Copy each line below in which the string "adsorbate" occurs.

*SUPPLIED INFORMATION*.
------------------------------

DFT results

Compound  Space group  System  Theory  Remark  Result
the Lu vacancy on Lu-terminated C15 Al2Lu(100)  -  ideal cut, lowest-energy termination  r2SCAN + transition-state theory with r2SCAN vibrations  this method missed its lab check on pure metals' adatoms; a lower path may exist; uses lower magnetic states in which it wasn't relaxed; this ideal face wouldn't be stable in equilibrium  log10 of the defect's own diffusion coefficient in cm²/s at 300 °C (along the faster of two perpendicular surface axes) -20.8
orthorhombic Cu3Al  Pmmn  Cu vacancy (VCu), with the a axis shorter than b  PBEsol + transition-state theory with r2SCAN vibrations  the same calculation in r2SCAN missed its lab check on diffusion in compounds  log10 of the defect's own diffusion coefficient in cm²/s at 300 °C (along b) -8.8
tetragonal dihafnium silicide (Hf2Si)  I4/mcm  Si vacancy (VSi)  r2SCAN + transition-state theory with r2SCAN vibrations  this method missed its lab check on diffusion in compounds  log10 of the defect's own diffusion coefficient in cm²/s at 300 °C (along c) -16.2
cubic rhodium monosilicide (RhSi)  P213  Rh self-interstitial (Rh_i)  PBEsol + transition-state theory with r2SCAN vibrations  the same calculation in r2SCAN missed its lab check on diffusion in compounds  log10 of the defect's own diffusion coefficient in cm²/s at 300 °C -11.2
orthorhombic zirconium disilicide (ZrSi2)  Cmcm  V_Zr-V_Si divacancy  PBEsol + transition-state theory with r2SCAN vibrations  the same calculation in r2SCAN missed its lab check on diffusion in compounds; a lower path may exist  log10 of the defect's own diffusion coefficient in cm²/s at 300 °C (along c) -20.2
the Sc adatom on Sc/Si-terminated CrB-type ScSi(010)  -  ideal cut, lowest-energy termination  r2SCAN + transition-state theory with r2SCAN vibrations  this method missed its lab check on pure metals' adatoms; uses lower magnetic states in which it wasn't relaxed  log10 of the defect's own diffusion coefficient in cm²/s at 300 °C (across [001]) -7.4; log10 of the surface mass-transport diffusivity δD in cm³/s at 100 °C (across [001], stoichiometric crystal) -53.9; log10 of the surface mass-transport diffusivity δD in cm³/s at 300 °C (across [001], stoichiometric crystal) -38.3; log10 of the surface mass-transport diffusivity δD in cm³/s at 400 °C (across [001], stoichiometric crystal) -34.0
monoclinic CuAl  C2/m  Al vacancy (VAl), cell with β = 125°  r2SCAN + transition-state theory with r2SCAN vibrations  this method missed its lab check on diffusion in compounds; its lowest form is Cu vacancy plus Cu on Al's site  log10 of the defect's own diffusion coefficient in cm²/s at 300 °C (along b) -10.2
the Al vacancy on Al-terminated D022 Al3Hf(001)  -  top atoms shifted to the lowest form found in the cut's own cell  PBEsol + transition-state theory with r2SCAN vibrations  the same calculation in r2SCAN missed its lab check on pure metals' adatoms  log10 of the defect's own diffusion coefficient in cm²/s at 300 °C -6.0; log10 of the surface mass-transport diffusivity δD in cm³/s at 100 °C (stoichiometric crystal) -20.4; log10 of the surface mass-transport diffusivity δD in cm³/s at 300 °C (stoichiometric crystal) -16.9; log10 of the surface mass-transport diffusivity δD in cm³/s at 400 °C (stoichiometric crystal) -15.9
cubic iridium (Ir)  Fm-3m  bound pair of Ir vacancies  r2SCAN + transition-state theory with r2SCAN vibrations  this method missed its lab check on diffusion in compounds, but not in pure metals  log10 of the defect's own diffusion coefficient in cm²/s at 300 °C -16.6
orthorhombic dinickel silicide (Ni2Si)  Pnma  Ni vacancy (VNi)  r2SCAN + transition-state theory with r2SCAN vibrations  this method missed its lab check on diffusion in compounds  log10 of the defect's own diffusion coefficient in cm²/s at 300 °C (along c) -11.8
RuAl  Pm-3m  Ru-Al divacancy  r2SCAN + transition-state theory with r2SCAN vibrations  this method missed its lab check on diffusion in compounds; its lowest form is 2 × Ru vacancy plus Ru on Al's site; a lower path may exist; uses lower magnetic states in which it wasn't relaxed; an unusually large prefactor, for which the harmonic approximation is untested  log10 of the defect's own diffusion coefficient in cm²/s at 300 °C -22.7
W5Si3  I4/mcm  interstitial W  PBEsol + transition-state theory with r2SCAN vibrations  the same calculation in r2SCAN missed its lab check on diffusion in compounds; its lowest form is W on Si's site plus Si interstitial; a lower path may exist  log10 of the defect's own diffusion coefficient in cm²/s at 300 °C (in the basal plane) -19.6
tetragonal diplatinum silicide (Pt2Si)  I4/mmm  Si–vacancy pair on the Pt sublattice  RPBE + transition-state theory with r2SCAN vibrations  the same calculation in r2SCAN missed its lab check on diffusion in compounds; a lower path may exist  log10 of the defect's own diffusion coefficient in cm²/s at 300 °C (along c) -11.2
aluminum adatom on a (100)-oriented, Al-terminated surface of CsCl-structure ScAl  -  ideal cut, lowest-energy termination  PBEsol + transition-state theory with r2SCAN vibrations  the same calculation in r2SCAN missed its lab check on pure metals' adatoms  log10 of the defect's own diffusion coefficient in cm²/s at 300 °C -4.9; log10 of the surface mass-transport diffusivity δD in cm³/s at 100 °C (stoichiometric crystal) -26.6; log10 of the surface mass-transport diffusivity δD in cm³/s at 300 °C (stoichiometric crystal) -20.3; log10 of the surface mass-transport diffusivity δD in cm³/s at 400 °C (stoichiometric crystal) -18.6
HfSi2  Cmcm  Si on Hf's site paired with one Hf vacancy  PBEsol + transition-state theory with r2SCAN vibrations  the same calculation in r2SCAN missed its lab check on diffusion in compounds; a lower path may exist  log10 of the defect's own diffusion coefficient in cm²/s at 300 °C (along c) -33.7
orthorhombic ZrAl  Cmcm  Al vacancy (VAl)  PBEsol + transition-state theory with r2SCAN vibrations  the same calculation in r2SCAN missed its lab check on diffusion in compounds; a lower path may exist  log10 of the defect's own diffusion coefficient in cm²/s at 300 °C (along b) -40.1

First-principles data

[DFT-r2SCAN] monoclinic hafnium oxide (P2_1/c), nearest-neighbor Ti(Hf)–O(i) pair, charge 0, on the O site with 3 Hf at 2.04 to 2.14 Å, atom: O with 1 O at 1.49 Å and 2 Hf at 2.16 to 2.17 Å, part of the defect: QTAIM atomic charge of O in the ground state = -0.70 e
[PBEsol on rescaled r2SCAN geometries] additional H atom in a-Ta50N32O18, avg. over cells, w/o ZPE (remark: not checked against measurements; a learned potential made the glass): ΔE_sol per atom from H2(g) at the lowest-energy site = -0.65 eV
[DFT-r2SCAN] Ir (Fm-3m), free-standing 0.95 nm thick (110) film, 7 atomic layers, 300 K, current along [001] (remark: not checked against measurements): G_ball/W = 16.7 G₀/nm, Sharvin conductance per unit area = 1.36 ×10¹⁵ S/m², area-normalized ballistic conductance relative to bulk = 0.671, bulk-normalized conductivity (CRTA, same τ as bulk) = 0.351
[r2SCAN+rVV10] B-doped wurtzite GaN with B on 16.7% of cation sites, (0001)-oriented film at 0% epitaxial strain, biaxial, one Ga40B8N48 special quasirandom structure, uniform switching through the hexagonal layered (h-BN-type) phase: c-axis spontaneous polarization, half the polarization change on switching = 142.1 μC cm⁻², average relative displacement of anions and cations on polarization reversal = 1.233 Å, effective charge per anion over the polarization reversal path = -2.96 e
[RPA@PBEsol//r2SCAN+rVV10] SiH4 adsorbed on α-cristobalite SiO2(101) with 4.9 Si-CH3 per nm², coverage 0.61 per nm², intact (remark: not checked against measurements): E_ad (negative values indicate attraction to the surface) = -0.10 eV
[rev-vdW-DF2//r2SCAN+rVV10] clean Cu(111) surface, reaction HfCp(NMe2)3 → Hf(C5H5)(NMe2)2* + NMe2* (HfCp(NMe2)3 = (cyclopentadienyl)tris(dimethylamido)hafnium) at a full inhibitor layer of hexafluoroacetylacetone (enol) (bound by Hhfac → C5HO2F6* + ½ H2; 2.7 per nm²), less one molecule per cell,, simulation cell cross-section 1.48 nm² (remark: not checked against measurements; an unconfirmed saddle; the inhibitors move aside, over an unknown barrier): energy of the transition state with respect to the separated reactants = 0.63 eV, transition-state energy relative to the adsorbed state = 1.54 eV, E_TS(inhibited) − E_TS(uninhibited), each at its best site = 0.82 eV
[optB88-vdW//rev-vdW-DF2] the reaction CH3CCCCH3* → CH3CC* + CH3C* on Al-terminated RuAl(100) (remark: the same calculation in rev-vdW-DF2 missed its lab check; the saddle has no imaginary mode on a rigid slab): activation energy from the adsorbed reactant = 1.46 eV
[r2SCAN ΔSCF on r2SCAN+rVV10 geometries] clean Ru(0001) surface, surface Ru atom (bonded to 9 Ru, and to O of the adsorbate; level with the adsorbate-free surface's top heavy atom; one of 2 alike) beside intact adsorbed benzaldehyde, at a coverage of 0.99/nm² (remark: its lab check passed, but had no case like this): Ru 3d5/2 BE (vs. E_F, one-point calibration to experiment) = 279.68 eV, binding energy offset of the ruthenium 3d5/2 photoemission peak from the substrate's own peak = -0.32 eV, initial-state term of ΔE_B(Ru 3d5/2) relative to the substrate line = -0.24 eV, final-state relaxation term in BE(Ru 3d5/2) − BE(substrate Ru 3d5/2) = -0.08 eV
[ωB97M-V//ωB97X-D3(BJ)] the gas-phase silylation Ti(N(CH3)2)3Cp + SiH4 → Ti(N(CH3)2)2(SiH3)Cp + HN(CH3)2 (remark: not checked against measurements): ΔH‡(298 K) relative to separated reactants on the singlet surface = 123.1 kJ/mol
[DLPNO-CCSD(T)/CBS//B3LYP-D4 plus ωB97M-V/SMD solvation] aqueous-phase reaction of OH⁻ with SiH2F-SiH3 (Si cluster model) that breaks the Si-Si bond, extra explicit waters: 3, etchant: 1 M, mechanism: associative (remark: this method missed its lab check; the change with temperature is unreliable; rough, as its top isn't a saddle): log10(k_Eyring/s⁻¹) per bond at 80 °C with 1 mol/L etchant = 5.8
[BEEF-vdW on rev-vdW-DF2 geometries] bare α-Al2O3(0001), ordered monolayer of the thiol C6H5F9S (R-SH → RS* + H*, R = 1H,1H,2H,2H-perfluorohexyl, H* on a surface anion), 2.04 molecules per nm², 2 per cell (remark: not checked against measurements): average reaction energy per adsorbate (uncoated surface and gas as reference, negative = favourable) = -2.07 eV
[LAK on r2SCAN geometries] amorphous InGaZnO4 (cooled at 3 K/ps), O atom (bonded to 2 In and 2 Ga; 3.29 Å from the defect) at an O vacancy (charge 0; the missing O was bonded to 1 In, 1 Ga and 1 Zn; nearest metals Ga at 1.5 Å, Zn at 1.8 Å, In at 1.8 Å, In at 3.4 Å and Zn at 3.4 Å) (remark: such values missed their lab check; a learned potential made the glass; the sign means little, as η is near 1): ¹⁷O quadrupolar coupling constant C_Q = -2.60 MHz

------------------------------

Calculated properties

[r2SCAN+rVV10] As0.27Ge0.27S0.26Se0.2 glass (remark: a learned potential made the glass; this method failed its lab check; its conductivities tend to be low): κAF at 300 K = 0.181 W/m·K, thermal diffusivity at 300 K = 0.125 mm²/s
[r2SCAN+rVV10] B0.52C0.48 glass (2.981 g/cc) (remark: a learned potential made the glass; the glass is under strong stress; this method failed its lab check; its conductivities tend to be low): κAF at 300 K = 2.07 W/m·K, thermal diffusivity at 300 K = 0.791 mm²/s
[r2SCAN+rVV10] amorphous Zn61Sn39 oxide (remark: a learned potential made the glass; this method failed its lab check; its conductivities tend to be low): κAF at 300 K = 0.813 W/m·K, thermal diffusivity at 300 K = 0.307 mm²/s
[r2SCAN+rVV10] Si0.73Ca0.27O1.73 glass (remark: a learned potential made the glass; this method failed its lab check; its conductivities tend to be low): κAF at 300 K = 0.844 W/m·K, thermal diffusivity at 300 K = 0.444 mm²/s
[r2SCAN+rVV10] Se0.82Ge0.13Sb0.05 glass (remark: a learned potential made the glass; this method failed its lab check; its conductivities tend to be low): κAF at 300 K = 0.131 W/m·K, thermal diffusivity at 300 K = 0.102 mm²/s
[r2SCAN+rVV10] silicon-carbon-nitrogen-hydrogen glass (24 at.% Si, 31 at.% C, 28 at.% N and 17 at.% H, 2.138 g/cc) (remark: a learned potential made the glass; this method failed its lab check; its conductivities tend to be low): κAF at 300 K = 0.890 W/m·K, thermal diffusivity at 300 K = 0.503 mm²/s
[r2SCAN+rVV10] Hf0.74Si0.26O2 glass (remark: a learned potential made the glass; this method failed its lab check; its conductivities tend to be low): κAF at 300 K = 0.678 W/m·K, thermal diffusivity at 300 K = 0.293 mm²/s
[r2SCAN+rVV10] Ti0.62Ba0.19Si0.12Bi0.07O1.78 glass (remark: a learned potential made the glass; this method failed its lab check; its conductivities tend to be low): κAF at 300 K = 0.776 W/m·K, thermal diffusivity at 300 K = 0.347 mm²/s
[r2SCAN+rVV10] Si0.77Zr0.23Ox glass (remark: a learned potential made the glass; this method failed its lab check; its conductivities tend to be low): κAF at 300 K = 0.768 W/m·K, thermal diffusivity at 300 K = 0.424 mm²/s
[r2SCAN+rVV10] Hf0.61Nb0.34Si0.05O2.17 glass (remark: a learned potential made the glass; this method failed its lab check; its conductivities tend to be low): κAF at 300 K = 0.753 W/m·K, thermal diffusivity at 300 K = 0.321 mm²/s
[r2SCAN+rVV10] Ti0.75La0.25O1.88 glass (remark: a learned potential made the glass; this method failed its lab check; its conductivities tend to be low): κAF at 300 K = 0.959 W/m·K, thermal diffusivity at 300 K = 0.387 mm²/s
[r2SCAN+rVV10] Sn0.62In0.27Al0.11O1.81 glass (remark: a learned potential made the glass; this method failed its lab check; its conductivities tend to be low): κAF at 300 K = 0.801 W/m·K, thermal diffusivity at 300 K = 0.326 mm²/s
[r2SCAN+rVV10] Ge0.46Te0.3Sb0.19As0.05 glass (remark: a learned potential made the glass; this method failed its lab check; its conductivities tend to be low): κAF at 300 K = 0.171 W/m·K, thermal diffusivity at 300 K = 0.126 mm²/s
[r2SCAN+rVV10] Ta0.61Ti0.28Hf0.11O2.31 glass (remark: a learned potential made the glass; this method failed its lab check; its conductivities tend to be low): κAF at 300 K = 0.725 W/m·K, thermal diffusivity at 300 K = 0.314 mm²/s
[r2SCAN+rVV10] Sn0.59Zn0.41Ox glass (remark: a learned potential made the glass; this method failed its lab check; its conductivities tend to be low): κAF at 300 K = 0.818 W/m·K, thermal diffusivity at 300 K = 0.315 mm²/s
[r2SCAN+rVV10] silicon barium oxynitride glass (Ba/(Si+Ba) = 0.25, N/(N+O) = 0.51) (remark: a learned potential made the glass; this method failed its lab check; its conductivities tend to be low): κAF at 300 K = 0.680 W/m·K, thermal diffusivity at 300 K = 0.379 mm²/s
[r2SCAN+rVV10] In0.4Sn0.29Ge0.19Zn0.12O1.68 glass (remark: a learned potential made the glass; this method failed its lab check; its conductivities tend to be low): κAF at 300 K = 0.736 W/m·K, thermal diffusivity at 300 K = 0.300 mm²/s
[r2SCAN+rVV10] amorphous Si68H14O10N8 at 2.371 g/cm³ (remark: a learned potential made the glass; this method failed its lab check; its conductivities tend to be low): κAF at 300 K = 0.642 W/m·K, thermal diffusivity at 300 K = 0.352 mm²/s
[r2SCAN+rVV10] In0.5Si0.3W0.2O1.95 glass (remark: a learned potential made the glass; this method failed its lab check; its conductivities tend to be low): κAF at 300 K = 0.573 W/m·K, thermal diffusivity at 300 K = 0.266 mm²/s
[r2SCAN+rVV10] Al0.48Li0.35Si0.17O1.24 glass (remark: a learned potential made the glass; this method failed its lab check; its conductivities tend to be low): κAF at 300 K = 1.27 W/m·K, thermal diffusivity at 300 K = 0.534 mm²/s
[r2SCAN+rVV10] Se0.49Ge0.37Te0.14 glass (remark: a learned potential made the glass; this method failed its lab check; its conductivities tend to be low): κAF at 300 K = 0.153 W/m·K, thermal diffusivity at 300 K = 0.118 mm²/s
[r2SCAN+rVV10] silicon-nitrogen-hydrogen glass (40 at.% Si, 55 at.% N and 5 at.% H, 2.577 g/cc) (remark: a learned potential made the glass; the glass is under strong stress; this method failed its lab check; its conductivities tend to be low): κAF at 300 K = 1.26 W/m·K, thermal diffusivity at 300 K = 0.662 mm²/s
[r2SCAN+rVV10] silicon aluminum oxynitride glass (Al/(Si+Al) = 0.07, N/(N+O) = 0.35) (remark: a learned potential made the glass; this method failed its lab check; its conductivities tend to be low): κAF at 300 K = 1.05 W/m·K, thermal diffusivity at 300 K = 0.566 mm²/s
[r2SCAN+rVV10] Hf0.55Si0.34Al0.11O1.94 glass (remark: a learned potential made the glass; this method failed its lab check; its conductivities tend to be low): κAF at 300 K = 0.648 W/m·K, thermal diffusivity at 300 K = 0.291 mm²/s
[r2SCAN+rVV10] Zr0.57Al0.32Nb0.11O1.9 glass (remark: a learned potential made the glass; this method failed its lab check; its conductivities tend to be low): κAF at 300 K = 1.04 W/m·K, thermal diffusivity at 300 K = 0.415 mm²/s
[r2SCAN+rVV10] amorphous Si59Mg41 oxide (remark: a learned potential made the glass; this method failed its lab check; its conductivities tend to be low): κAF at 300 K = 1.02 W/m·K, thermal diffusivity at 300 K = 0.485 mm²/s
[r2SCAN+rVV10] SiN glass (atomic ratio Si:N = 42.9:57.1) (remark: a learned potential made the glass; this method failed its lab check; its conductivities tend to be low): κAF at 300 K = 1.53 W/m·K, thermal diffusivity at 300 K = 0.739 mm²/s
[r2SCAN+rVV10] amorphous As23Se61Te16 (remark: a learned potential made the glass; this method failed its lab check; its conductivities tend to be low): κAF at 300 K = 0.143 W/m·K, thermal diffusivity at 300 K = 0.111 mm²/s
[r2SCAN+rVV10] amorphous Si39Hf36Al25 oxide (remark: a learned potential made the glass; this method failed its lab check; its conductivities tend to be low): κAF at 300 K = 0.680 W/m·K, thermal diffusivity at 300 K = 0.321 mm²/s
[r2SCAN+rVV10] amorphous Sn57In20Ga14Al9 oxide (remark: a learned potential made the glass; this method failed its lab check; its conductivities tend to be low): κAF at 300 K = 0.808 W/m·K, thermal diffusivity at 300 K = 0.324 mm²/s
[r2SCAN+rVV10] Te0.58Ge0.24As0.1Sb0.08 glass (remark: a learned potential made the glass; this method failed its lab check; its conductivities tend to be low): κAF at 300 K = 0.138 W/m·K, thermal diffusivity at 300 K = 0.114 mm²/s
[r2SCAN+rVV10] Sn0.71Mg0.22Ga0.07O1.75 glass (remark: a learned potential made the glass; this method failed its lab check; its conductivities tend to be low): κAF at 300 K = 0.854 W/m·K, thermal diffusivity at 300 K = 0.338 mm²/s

------------------------------

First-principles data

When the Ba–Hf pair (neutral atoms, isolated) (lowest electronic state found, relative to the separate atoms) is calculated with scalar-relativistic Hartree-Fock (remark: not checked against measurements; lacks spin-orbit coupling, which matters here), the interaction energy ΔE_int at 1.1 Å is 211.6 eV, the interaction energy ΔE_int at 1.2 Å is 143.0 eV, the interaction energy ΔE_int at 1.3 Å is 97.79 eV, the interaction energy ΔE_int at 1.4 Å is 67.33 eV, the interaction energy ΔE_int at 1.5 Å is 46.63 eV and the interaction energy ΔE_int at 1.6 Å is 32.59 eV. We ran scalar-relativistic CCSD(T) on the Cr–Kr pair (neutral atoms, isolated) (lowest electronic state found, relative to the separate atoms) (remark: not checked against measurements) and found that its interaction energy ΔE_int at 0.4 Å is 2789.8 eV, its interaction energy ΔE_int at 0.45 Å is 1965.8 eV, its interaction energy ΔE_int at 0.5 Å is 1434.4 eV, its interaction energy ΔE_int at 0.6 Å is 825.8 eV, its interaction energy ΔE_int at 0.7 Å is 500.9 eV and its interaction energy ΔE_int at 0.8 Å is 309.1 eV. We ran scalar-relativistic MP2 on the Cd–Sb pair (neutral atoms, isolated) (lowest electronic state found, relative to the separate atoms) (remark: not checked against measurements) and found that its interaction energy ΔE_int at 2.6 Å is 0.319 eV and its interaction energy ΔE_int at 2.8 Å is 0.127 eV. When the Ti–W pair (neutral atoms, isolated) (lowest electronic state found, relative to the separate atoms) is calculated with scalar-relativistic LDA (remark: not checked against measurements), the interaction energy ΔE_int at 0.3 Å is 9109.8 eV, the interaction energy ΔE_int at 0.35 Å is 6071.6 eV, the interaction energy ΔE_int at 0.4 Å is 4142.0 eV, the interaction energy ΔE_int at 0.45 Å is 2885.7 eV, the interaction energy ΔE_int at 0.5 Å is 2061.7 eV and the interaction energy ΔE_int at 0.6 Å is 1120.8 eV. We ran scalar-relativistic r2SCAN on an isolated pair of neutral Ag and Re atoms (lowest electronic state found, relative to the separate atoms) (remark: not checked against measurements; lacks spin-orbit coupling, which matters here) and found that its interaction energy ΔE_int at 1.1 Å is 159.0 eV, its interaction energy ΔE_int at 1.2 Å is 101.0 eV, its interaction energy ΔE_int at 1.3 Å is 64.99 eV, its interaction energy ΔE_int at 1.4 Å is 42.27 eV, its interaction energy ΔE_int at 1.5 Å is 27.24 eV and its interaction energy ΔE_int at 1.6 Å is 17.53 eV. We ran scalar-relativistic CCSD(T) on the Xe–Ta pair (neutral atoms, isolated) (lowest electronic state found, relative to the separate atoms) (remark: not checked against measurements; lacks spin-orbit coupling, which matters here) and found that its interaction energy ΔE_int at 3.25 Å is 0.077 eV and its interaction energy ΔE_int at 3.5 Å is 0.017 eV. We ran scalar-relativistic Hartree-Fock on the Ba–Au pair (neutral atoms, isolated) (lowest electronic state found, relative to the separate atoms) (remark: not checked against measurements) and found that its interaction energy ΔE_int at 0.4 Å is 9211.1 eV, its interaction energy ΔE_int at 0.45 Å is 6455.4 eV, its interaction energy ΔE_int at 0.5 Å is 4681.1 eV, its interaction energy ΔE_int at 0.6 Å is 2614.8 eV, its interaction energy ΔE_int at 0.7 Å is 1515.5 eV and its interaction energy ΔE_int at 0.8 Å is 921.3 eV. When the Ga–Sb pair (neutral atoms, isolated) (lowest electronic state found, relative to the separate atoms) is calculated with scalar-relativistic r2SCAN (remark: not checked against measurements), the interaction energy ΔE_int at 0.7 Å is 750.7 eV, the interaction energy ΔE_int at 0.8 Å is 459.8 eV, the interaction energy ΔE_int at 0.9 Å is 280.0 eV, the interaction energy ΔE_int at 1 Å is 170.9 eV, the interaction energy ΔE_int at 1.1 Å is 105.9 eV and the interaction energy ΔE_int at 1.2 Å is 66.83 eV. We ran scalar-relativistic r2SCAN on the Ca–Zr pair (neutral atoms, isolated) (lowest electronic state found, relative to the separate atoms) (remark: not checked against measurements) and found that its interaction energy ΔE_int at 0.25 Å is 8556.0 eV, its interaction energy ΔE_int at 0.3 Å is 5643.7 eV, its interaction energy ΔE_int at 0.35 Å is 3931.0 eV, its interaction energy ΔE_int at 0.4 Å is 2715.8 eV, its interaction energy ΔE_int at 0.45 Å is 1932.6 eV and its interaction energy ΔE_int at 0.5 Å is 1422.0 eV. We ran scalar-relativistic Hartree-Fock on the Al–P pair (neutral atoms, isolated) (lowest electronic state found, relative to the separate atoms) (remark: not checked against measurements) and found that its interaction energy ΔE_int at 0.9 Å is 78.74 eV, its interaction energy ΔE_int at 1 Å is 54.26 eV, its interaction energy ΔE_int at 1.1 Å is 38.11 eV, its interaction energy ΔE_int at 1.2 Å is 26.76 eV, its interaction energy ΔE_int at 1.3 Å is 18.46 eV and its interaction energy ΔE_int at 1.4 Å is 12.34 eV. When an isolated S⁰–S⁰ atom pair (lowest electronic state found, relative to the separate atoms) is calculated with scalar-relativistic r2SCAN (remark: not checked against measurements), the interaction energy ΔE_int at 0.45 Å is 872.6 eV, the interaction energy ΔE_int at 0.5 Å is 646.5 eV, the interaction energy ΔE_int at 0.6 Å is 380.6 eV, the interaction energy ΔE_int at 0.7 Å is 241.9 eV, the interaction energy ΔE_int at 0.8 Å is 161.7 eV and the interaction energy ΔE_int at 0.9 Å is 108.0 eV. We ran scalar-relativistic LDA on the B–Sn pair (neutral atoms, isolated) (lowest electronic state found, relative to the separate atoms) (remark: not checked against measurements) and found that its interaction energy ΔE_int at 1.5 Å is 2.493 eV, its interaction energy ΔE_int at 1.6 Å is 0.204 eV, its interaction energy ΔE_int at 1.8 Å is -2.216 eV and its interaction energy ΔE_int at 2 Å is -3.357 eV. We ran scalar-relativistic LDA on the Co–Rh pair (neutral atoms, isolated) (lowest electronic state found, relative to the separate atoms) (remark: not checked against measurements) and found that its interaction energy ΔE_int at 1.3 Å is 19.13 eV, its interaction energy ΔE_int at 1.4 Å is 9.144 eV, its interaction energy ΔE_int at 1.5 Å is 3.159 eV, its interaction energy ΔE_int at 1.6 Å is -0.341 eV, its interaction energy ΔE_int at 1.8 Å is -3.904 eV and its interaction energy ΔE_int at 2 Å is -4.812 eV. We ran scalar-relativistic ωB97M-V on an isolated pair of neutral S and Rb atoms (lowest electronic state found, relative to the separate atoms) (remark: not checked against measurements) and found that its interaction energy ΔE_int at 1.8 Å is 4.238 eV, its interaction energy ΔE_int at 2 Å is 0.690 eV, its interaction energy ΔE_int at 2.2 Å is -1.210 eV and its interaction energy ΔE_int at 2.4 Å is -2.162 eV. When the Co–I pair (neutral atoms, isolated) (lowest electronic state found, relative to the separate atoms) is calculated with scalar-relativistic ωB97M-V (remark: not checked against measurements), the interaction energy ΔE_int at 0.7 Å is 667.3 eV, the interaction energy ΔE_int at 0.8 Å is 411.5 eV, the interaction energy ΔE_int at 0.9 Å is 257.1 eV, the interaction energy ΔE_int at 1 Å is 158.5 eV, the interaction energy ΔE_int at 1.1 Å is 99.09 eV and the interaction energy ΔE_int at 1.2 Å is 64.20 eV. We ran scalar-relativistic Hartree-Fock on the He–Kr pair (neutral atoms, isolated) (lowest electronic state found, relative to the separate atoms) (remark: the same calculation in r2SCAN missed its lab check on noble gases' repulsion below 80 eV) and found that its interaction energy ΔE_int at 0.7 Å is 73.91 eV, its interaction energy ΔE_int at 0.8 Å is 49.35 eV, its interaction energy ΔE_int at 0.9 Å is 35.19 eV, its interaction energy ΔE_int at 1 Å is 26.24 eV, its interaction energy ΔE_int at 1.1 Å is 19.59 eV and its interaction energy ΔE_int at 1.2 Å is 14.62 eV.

------------------------------

*ANSWER BELOW*.
[r2SCAN ΔSCF on r2SCAN+rVV10 geometries] clean Ru(0001) surface, surface Ru atom (bonded to 9 Ru, and to O of the adsorbate; level with the adsorbate-free surface's top heavy atom; one of 2 alike) beside intact adsorbed benzaldehyde, at a coverage of 0.99/nm² (remark: its lab check passed, but had no case like this): Ru 3d5/2 BE (vs. E_F, one-point calibration to experiment) = 279.68 eV, binding energy offset of the ruthenium 3d5/2 photoemission peak from the substrate's own peak = -0.32 eV, initial-state term of ΔE_B(Ru 3d5/2) relative to the substrate line = -0.24 eV, final-state relaxation term in BE(Ru 3d5/2) − BE(substrate Ru 3d5/2) = -0.08 eV
[BEEF-vdW on rev-vdW-DF2 geometries] bare α-Al2O3(0001), ordered monolayer of the thiol C6H5F9S (R-SH → RS* + H*, R = 1H,1H,2H,2H-perfluorohexyl, H* on a surface anion), 2.04 molecules per nm², 2 per cell (remark: not checked against measurements): average reaction energy per adsorbate (uncoated surface and gas as reference, negative = favourable) = -2.07 eV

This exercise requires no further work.